Reproduce verbatim the line in which "[eV] | expt. |" occurs, together with each line that follows it to the end of the listing, and nothing more.

§ **Provided data**:
+-------+

Computed values

| formula | space group | case | theory | calculated direct gap Eg,dir [eV] | expt. |
|---|---|---|---|---|---|
| 6H-silicon carbide | P6₃mc | initially P63mc | SCAN | 3.552 | SiC (3C, F-43m): smallest direct gap = 6.0 eV (298 K) |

+-------+

§ **Task response**:
| formula | space group | case | theory | calculated direct gap Eg,dir [eV] | expt. |
|---|---|---|---|---|---|
| 6H-silicon carbide | P6₃mc | initially P63mc | SCAN | 3.552 | SiC (3C, F-43m): smallest direct gap = 6.0 eV (298 K) |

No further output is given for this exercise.